### Assigned task:
The answer must be every record below, repeated exactly.

□ □ □ □ □ □ □

Relaxed surfaces of YCa3Pd4 (Im-3m)

Miller indices refer to the conventional cell with roughly a = 7.0 Å. A slab's termination, or an adsorbate's site, needn't be the most stable one. Unless it was free, the lattice is the bulk crystal's, which may come from another functional.

A (110) slab (9 Ca, 12 Pd and 3 Y atoms), relaxed in r2SCAN with the first 8 atoms held:
24
Lattice="6.0541 0 0 -2.018 5.7078 0 0 0 27.6578" pbc="T T F"
Ca 0 0 12.593
Pd 3.027 0 12.593
Pd -1.009 2.854 12.593
Y 2.018 2.854 12.593
Pd 1.009 1.427 15.065
Ca 4.036 1.427 15.065
Ca 0 4.281 15.065
Pd 3.027 4.281 15.065
Ca 2.018 2.854 7.449
Y 0 0 7.74
Pd 3.027 0 7.857
Pd -1.009 2.854 7.857
Pd 1.03 1.456 9.998
Pd 3.006 4.252 9.998
Ca 4.028 1.433 10.149
Ca 0.008 4.275 10.149
Y 0 0 17.473
Ca 2.018 2.854 17.533
Pd 3.027 0 17.683
Pd -1.009 2.854 17.683
Pd 0.863 1.221 19.763
Pd 3.173 4.487 19.763
Ca 3.882 1.536 20.123
Ca 0.154 4.172 20.123

A (211) slab (12 Ca, 16 Pd and 4 Y atoms), relaxed in r2SCAN with the first 12 atoms held:
32
Lattice="6.0541 0 0 0 9.8862 0 0 0 26.7156" pbc="T T F"
Ca 0 2.472 11.931
Pd 3.027 2.472 11.931
Ca 0 7.415 11.931
Pd 3.027 7.415 11.931
Pd 1.009 0 13.358
Y 4.036 0 13.358
Pd 1.009 4.943 13.358
Ca 4.036 4.943 13.358
Ca 2.018 2.472 14.785
Pd 5.045 2.472 14.785
Ca 2.018 7.415 14.785
Pd 5.045 7.415 14.785
Y 0.516 0 7.767
Pd 3.542 0 8.006
Ca 4.224 2.625 8.905
Ca 4.224 7.262 8.905
Pd 1.199 2.282 9.268
Pd 1.199 7.604 9.268
Pd 5.308 0 10.31
Y 1.812 4.943 10.423
Ca 2.275 0 10.611
Pd 4.814 4.943 10.62
Pd 3.289 0 15.995
Y 5.818 4.943 16.101
Ca 0.262 0 16.394
Pd 2.751 4.943 16.451
Pd 0.762 2.761 17.454
Pd 0.762 7.125 17.454
Ca 3.813 2.346 17.751
Ca 3.813 7.54 17.751
Pd 4.652 4.943 18.62
Ca 1.52 4.943 19.202

A (321) slab (18 Ca, 24 Pd and 6 Y atoms), relaxed in r2SCAN with the first 16 atoms held:
48
Lattice="6.0541 0 0 -2.018 15.1015 0 0 0 25.5758" pbc="T T F"
Pd 1.009 3.775 11.387
Ca 4.036 3.775 11.387
Ca 0 11.326 11.387
Pd 3.027 11.326 11.387
Ca 2.018 1.079 12.321
Pd 5.045 1.079 12.321
Pd 1.009 8.629 12.321
Y 4.036 8.629 12.321
Ca 2.018 5.933 13.255
Pd 5.045 5.933 13.255
Pd 1.009 13.483 13.255
Ca 4.036 13.483 13.255
Y 0 3.236 14.189
Pd 3.027 3.236 14.189
Pd -1.009 10.787 14.189
Ca 2.018 10.787 14.189
Ca 4.403 7.094 7.549
Ca 0.324 14.723 7.549
Pd 1.346 6.661 7.926
Pd 3.257 14.266 8.026
Ca 4.315 11.712 8.49
Y 2.241 4.24 8.641
Pd 5.223 4.575 8.716
Pd 1.26 12.178 8.741
Ca 5.795 1.719 9.282
Ca 1.799 9.24 9.325
Pd 2.792 1.583 9.641
Pd 4.834 9.066 9.715
Pd 3.171 6.565 10.245
Pd -0.865 14.111 10.225
Ca 0.122 6.472 10.546
Y 2.123 14.026 10.54
Ca 3.896 0.556 15.024
Ca -0.131 8.105 15.007
Pd 0.849 0.534 15.328
Pd 2.899 8.061 15.284
Pd 1.21 5.438 15.942
Pd 3.154 13.047 15.922
Y 0.127 12.886 16.103
Ca 4.265 5.381 16.277
Pd 4.994 2.519 16.697
Pd 0.722 10.03 16.844
Ca 1.912 2.789 17.143
Ca 3.715 10.474 17.178
Pd 2.63 0.035 17.571
Pd 4.694 7.884 17.622
Y 1.667 7.508 17.772
Ca 3.61 14.99 17.991

A (111) slab (18 Ca, 24 Pd and 6 Y atoms), relaxed in r2SCAN with the first 20 atoms held:
48
Lattice="9.8862 0 0 4.9431 8.5617 0 0 0 27.4081" pbc="T T F"
Pd 0 0 11.686
Pd 4.943 0 11.686
Pd 2.472 4.281 11.686
Pd 7.415 4.281 11.686
Ca 2.472 1.427 12.695
Ca 7.415 1.427 12.695
Ca 4.943 5.708 12.695
Y 9.886 5.708 12.695
Pd 4.943 2.854 13.704
Pd 9.886 2.854 13.704
Pd 7.415 7.135 13.704
Pd 12.358 7.135 13.704
Y 0 0 14.713
Ca 4.943 0 14.713
Ca 2.472 4.281 14.713
Ca 7.415 4.281 14.713
Pd 2.472 1.427 15.722
Pd 7.415 1.427 15.722
Pd 4.943 5.708 15.722
Pd 9.886 5.708 15.722
Pd 9.897 2.607 8.049
Pd 12.577 7.249 8.049
Ca 12.275 4.329 8.477
Ca 7.499 4.253 8.576
Ca 9.952 8.503 8.576
Y 9.866 0.012 8.717
Pd 7.379 1.448 9.628
Pd 2.494 1.491 9.688
Pd 4.899 5.656 9.688
Pd 9.9 5.7 9.824
Y 4.951 2.85 10.718
Ca 7.425 7.129 10.718
Ca 9.88 2.859 10.766
Ca 12.35 7.137 10.766
Y 4.953 2.848 16.648
Ca 7.421 7.131 16.649
Ca 9.876 2.855 16.695
Ca 12.352 7.143 16.695
Pd 4.949 8.558 17.553
Pd 2.501 4.264 17.78
Pd 7.405 4.315 17.844
Pd 9.852 8.553 17.844
Y 9.877 5.713 18.615
Ca 7.37 1.453 18.836
Ca 2.434 1.345 18.916
Ca 4.996 5.781 18.916
Pd 4.854 2.906 19.247
Pd 7.67 6.987 19.382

□ □ □ □ □ □ □

### Written solution:
Relaxed surfaces of YCa3Pd4 (Im-3m)

Miller indices refer to the conventional cell with roughly a = 7.0 Å. A slab's termination, or an adsorbate's site, needn't be the most stable one. Unless it was free, the lattice is the bulk crystal's, which may come from another functional.

A (110) slab (9 Ca, 12 Pd and 3 Y atoms), relaxed in r2SCAN with the first 8 atoms held:
24
Lattice="6.0541 0 0 -2.018 5.7078 0 0 0 27.6578" pbc="T T F"
Ca 0 0 12.593
Pd 3.027 0 12.593
Pd -1.009 2.854 12.593
Y 2.018 2.854 12.593
Pd 1.009 1.427 15.065
Ca 4.036 1.427 15.065
Ca 0 4.281 15.065
Pd 3.027 4.281 15.065
Ca 2.018 2.854 7.449
Y 0 0 7.74
Pd 3.027 0 7.857
Pd -1.009 2.854 7.857
Pd 1.03 1.456 9.998
Pd 3.006 4.252 9.998
Ca 4.028 1.433 10.149
Ca 0.008 4.275 10.149
Y 0 0 17.473
Ca 2.018 2.854 17.533
Pd 3.027 0 17.683
Pd -1.009 2.854 17.683
Pd 0.863 1.221 19.763
Pd 3.173 4.487 19.763
Ca 3.882 1.536 20.123
Ca 0.154 4.172 20.123

A (211) slab (12 Ca, 16 Pd and 4 Y atoms), relaxed in r2SCAN with the first 12 atoms held:
32
Lattice="6.0541 0 0 0 9.8862 0 0 0 26.7156" pbc="T T F"
Ca 0 2.472 11.931
Pd 3.027 2.472 11.931
Ca 0 7.415 11.931
Pd 3.027 7.415 11.931
Pd 1.009 0 13.358
Y 4.036 0 13.358
Pd 1.009 4.943 13.358
Ca 4.036 4.943 13.358
Ca 2.018 2.472 14.785
Pd 5.045 2.472 14.785
Ca 2.018 7.415 14.785
Pd 5.045 7.415 14.785
Y 0.516 0 7.767
Pd 3.542 0 8.006
Ca 4.224 2.625 8.905
Ca 4.224 7.262 8.905
Pd 1.199 2.282 9.268
Pd 1.199 7.604 9.268
Pd 5.308 0 10.31
Y 1.812 4.943 10.423
Ca 2.275 0 10.611
Pd 4.814 4.943 10.62
Pd 3.289 0 15.995
Y 5.818 4.943 16.101
Ca 0.262 0 16.394
Pd 2.751 4.943 16.451
Pd 0.762 2.761 17.454
Pd 0.762 7.125 17.454
Ca 3.813 2.346 17.751
Ca 3.813 7.54 17.751
Pd 4.652 4.943 18.62
Ca 1.52 4.943 19.202

A (321) slab (18 Ca, 24 Pd and 6 Y atoms), relaxed in r2SCAN with the first 16 atoms held:
48
Lattice="6.0541 0 0 -2.018 15.1015 0 0 0 25.5758" pbc="T T F"
Pd 1.009 3.775 11.387
Ca 4.036 3.775 11.387
Ca 0 11.326 11.387
Pd 3.027 11.326 11.387
Ca 2.018 1.079 12.321
Pd 5.045 1.079 12.321
Pd 1.009 8.629 12.321
Y 4.036 8.629 12.321
Ca 2.018 5.933 13.255
Pd 5.045 5.933 13.255
Pd 1.009 13.483 13.255
Ca 4.036 13.483 13.255
Y 0 3.236 14.189
Pd 3.027 3.236 14.189
Pd -1.009 10.787 14.189
Ca 2.018 10.787 14.189
Ca 4.403 7.094 7.549
Ca 0.324 14.723 7.549
Pd 1.346 6.661 7.926
Pd 3.257 14.266 8.026
Ca 4.315 11.712 8.49
Y 2.241 4.24 8.641
Pd 5.223 4.575 8.716
Pd 1.26 12.178 8.741
Ca 5.795 1.719 9.282
Ca 1.799 9.24 9.325
Pd 2.792 1.583 9.641
Pd 4.834 9.066 9.715
Pd 3.171 6.565 10.245
Pd -0.865 14.111 10.225
Ca 0.122 6.472 10.546
Y 2.123 14.026 10.54
Ca 3.896 0.556 15.024
Ca -0.131 8.105 15.007
Pd 0.849 0.534 15.328
Pd 2.899 8.061 15.284
Pd 1.21 5.438 15.942
Pd 3.154 13.047 15.922
Y 0.127 12.886 16.103
Ca 4.265 5.381 16.277
Pd 4.994 2.519 16.697
Pd 0.722 10.03 16.844
Ca 1.912 2.789 17.143
Ca 3.715 10.474 17.178
Pd 2.63 0.035 17.571
Pd 4.694 7.884 17.622
Y 1.667 7.508 17.772
Ca 3.61 14.99 17.991

A (111) slab (18 Ca, 24 Pd and 6 Y atoms), relaxed in r2SCAN with the first 20 atoms held:
48
Lattice="9.8862 0 0 4.9431 8.5617 0 0 0 27.4081" pbc="T T F"
Pd 0 0 11.686
Pd 4.943 0 11.686
Pd 2.472 4.281 11.686
Pd 7.415 4.281 11.686
Ca 2.472 1.427 12.695
Ca 7.415 1.427 12.695
Ca 4.943 5.708 12.695
Y 9.886 5.708 12.695
Pd 4.943 2.854 13.704
Pd 9.886 2.854 13.704
Pd 7.415 7.135 13.704
Pd 12.358 7.135 13.704
Y 0 0 14.713
Ca 4.943 0 14.713
Ca 2.472 4.281 14.713
Ca 7.415 4.281 14.713
Pd 2.472 1.427 15.722
Pd 7.415 1.427 15.722
Pd 4.943 5.708 15.722
Pd 9.886 5.708 15.722
Pd 9.897 2.607 8.049
Pd 12.577 7.249 8.049
Ca 12.275 4.329 8.477
Ca 7.499 4.253 8.576
Ca 9.952 8.503 8.576
Y 9.866 0.012 8.717
Pd 7.379 1.448 9.628
Pd 2.494 1.491 9.688
Pd 4.899 5.656 9.688
Pd 9.9 5.7 9.824
Y 4.951 2.85 10.718
Ca 7.425 7.129 10.718
Ca 9.88 2.859 10.766
Ca 12.35 7.137 10.766
Y 4.953 2.848 16.648
Ca 7.421 7.131 16.649
Ca 9.876 2.855 16.695
Ca 12.352 7.143 16.695
Pd 4.949 8.558 17.553
Pd 2.501 4.264 17.78
Pd 7.405 4.315 17.844
Pd 9.852 8.553 17.844
Y 9.877 5.713 18.615
Ca 7.37 1.453 18.836
Ca 2.434 1.345 18.916
Ca 4.996 5.781 18.916
Pd 4.854 2.906 19.247
Pd 7.67 6.987 19.382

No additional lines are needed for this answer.